Task description - Your job is to print the listing exactly.

*** Opening Given entries ***

Predictions of a model fitted to DFT for materials that may not exist (not first-principles results):

With ML-DFT (r2SCAN), we obtain for PrTlF4 (space group #62) (remark: 4f levels left out) a predicted band gap of 4.32 eV.
Calculations on RuMnTaTi (space group #99) with ML-DFT (r2SCAN) yield a plasma frequency of 3.57 eV.
Calculations on a film of TiO2(101) (P42/mnm) on YOF(0001) (R-3m) with ML-r2SCAN+rVV10 with HSE06 band edges yield a valence offset (film less substrate) of 0.63 eV.
Calculations on SrCaGeS4 (space group P21/m) with ML-DFT (r2SCAN) yield a hole mass of 0.87 m_e.
With ML-r2SCAN+rVV10, we obtain for C36H30I2P2Pd (space group #2) a formation energy of 0.00 eV per atom.
With ML-DFT (r2SCAN), we obtain for AuPtSr5 (space group #11) a plasma frequency of 2.02 eV.
Calculations on SrBa2SO6 (space group #119) with ML-DFT (r2SCAN) yield a mean electron effective mass of 0.62 electron masses.
With ML-DFT (r2SCAN), we obtain for bromine in tantalum at 850 K a free energy of segregation to grain boundaries of -1.53 eV.
With ML-DFT (r2SCAN), we obtain for Sn3Hg2Ac2 (space group #129) a plasma frequency of 3.35 eV.
Calculations on the germanium interstitial in AlLu3O6 (space group #148) with an ML model of the study of a defect (r2SCAN, against HSE06's band edges) (remark: further charges may be stable) yield a defect's formation energy in mid-gap, under the growth that favours it of 4.70 eV.
With ML-DFT (r2SCAN), we obtain for Ga4Sr (space group #74) a plasma frequency of 4.71 eV.
Calculations on Li2AcAlS4 (space group I213) with ML-hybrid DFT (HSE06) yield a formation energy of -1.70 eV per atom.
With ML-DFT (r2SCAN), we obtain for Mg3Zn2Ga2 (space group Immm) a formation energy of -0.10 eV per atom.
Calculations on ZnCs3Br5 (1 0 1) (space group #140) with ML-r2SCAN+rVV10 yield an ionization potential of 5.96 eV.
With ML-DFT (r2SCAN), we obtain for a stack with a mixed oxide of thallium (75%) and yttrium (25%) between amorphous SiO2 and amorphous HfO2 (remark: a learned potential made the glass; this method failed a lab check; the HfO2 is largely crystalline) a threshold shift of -1.024 V.
With ML-DFT (r2SCAN), we obtain for Os4Ba5Ge10 (2 0 1) (space group #127) a surface energy of 0.85 J/m².
With ML-DFT (r2SCAN), we obtain for amorphous SiO2/HfO2 with an oxide layer of 75% W and 25% Hg (remark: a learned potential made the glass; this method failed a lab check; the HfO2 is largely crystalline) a threshold shift of -0.538 V.
Calculations on PdYO2 (space group #166) with ML-r2SCAN, quasi-harmonic to first order yield a mean linear thermal expansion at 300 K by r2SCAN of 3.3 10⁻⁶/K.
With ML-HSE06 + spin-orbit coupling, we obtain for the In0.5625Ga0.4375P0.9375Sb0.0625/Si0.5625Ge0.4375 heterojunction (substrate: AlP0.5Sb0.5(001)) (remark: this method failed a lab check) an electron barrier from the first layer into the second of -0.36 eV.
Calculations on the (010) surface of GeS (space group Cmcm) with ML-DFT (r2SCAN) yield an ionization potential of 4.77 eV.
Calculations on Al0.9375Ga0.0625Sb/Cd0.625Mg0.375S0.5Se0.5 on GaSb(001) with ML-HSE06 + spin-orbit coupling (remark: this method failed a lab check) yield an electron barrier from the first layer into the second of -0.91 eV.
Calculations on O vacancy in AlInGa2O6 (space group Pm) with ML-r2SCAN with HSE06 band edges (remark: further charges may be stable) yield a transition level above valence band (+1/0) of 3.11 eV.
Calculations on a Ni3Ge(100) (Pm-3m)/LiTa3O8(110) (C2/c) junction with ML-r2SCAN+rVV10 (remark: this method failed a lab check) yield a work of separation of 1.43 J/m².
Calculations on KRbGe2Rh2SeS7 (space group C2/m) with ML-r2SCAN+rVV10 yield a hole mass of 1.93 m_e.
Calculations on KNa2PO4 (space group P21) with ML-DFT (r2SCAN) yield a mean electron effective mass of 0.51 electron masses.
With ML-r2SCAN+rVV10, we obtain for SnGaCo (1 1 0) (space group #216) a work function of 4.59 eV.
With ML-DFT (r2SCAN), we obtain for PdPt5Sr6 (space group #65) a plasma frequency of 2.40 eV.
Calculations on 1L-ZrS2 on a RuAl(110) electrode with ML-r2SCAN+rVV10 yield a unrelaxed work of separation of 1.99 J/m².
With ML-r2SCAN+rVV10, we obtain for amorphous Sn–In–W–O (22.9 at.% Sn, 5.2 at.% In, 4.6 at.% W and 67.3 at.% O) (remark: a learned potential made the glass) a Young's modulus of 111 GPa.
Calculations on CsSeCl3 (2 2 1) (space group #221) with ML-r2SCAN+rVV10 yield a surface energy of 0.22 J/m².
With ML-DFT (r2SCAN), we obtain for CaLa2MgF12 (space group R-3) a bulk modulus of 61 GPa.
With ML-DFT (r2SCAN), we obtain for amorphous Hf–Ti–La–O (24.9 at.% Hf, 7.1 at.% Ti, 1.7 at.% La and 66.4 at.% O) (remark: a learned potential made the glass) a static dielectric constant of 21.2.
Estimates, from a fitted model

For each compound: ML-estimated band-gap energy [eV]; ML-estimated melting point T_m [K]; ML-estimated energy of formation [eV per atom]; ML-estimated bulk modulus [GPa]
AlIn13Bi6S30 = 1.63, 1154, -0.62, 37.8
Rb0.92K0.08CdAs = 0.44, 1064, -0.49, 27.9
CuMoSe4 = 0.92, 1002, -0.39, 32.9
EuBW2O9 = 3.45, 1422, -2.6, 100
AlVP3S7 = 1.53, 883, -0.65, 23.5
Cu7GeS5I [F-43m, no. 216] = 1.78, 1203, -0.34, 72
Tm2.25Ho0.75Mg0.5SiS7 [P6_3, no. 173] = 2.62, 1574, -1.9, 74
CdAs4S8 = 2.13, 714, -0.23, 21.2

*** Closing Given entries ***

Exercise response -
Predictions of a model fitted to DFT for materials that may not exist (not first-principles results):

With ML-DFT (r2SCAN), we obtain for PrTlF4 (space group #62) (remark: 4f levels left out) a predicted band gap of 4.32 eV.
Calculations on RuMnTaTi (space group #99) with ML-DFT (r2SCAN) yield a plasma frequency of 3.57 eV.
Calculations on a film of TiO2(101) (P42/mnm) on YOF(0001) (R-3m) with ML-r2SCAN+rVV10 with HSE06 band edges yield a valence offset (film less substrate) of 0.63 eV.
Calculations on SrCaGeS4 (space group P21/m) with ML-DFT (r2SCAN) yield a hole mass of 0.87 m_e.
With ML-r2SCAN+rVV10, we obtain for C36H30I2P2Pd (space group #2) a formation energy of 0.00 eV per atom.
With ML-DFT (r2SCAN), we obtain for AuPtSr5 (space group #11) a plasma frequency of 2.02 eV.
Calculations on SrBa2SO6 (space group #119) with ML-DFT (r2SCAN) yield a mean electron effective mass of 0.62 electron masses.
With ML-DFT (r2SCAN), we obtain for bromine in tantalum at 850 K a free energy of segregation to grain boundaries of -1.53 eV.
With ML-DFT (r2SCAN), we obtain for Sn3Hg2Ac2 (space group #129) a plasma frequency of 3.35 eV.
Calculations on the germanium interstitial in AlLu3O6 (space group #148) with an ML model of the study of a defect (r2SCAN, against HSE06's band edges) (remark: further charges may be stable) yield a defect's formation energy in mid-gap, under the growth that favours it of 4.70 eV.
With ML-DFT (r2SCAN), we obtain for Ga4Sr (space group #74) a plasma frequency of 4.71 eV.
Calculations on Li2AcAlS4 (space group I213) with ML-hybrid DFT (HSE06) yield a formation energy of -1.70 eV per atom.
With ML-DFT (r2SCAN), we obtain for Mg3Zn2Ga2 (space group Immm) a formation energy of -0.10 eV per atom.
Calculations on ZnCs3Br5 (1 0 1) (space group #140) with ML-r2SCAN+rVV10 yield an ionization potential of 5.96 eV.
With ML-DFT (r2SCAN), we obtain for a stack with a mixed oxide of thallium (75%) and yttrium (25%) between amorphous SiO2 and amorphous HfO2 (remark: a learned potential made the glass; this method failed a lab check; the HfO2 is largely crystalline) a threshold shift of -1.024 V.
With ML-DFT (r2SCAN), we obtain for Os4Ba5Ge10 (2 0 1) (space group #127) a surface energy of 0.85 J/m².
With ML-DFT (r2SCAN), we obtain for amorphous SiO2/HfO2 with an oxide layer of 75% W and 25% Hg (remark: a learned potential made the glass; this method failed a lab check; the HfO2 is largely crystalline) a threshold shift of -0.538 V.
Calculations on PdYO2 (space group #166) with ML-r2SCAN, quasi-harmonic to first order yield a mean linear thermal expansion at 300 K by r2SCAN of 3.3 10⁻⁶/K.
With ML-HSE06 + spin-orbit coupling, we obtain for the In0.5625Ga0.4375P0.9375Sb0.0625/Si0.5625Ge0.4375 heterojunction (substrate: AlP0.5Sb0.5(001)) (remark: this method failed a lab check) an electron barrier from the first layer into the second of -0.36 eV.
Calculations on the (010) surface of GeS (space group Cmcm) with ML-DFT (r2SCAN) yield an ionization potential of 4.77 eV.
Calculations on Al0.9375Ga0.0625Sb/Cd0.625Mg0.375S0.5Se0.5 on GaSb(001) with ML-HSE06 + spin-orbit coupling (remark: this method failed a lab check) yield an electron barrier from the first layer into the second of -0.91 eV.
Calculations on O vacancy in AlInGa2O6 (space group Pm) with ML-r2SCAN with HSE06 band edges (remark: further charges may be stable) yield a transition level above valence band (+1/0) of 3.11 eV.
Calculations on a Ni3Ge(100) (Pm-3m)/LiTa3O8(110) (C2/c) junction with ML-r2SCAN+rVV10 (remark: this method failed a lab check) yield a work of separation of 1.43 J/m².
Calculations on KRbGe2Rh2SeS7 (space group C2/m) with ML-r2SCAN+rVV10 yield a hole mass of 1.93 m_e.
Calculations on KNa2PO4 (space group P21) with ML-DFT (r2SCAN) yield a mean electron effective mass of 0.51 electron masses.
With ML-r2SCAN+rVV10, we obtain for SnGaCo (1 1 0) (space group #216) a work function of 4.59 eV.
With ML-DFT (r2SCAN), we obtain for PdPt5Sr6 (space group #65) a plasma frequency of 2.40 eV.
Calculations on 1L-ZrS2 on a RuAl(110) electrode with ML-r2SCAN+rVV10 yield a unrelaxed work of separation of 1.99 J/m².
With ML-r2SCAN+rVV10, we obtain for amorphous Sn–In–W–O (22.9 at.% Sn, 5.2 at.% In, 4.6 at.% W and 67.3 at.% O) (remark: a learned potential made the glass) a Young's modulus of 111 GPa.
Calculations on CsSeCl3 (2 2 1) (space group #221) with ML-r2SCAN+rVV10 yield a surface energy of 0.22 J/m².
With ML-DFT (r2SCAN), we obtain for CaLa2MgF12 (space group R-3) a bulk modulus of 61 GPa.
With ML-DFT (r2SCAN), we obtain for amorphous Hf–Ti–La–O (24.9 at.% Hf, 7.1 at.% Ti, 1.7 at.% La and 66.4 at.% O) (remark: a learned potential made the glass) a static dielectric constant of 21.2.
Estimates, from a fitted model

For each compound: ML-estimated band-gap energy [eV]; ML-estimated melting point T_m [K]; ML-estimated energy of formation [eV per atom]; ML-estimated bulk modulus [GPa]
AlIn13Bi6S30 = 1.63, 1154, -0.62, 37.8
Rb0.92K0.08CdAs = 0.44, 1064, -0.49, 27.9
CuMoSe4 = 0.92, 1002, -0.39, 32.9
EuBW2O9 = 3.45, 1422, -2.6, 100
AlVP3S7 = 1.53, 883, -0.65, 23.5
Cu7GeS5I [F-43m, no. 216] = 1.78, 1203, -0.34, 72
Tm2.25Ho0.75Mg0.5SiS7 [P6_3, no. 173] = 2.62, 1574, -1.9, 74
CdAs4S8 = 2.13, 714, -0.23, 21.2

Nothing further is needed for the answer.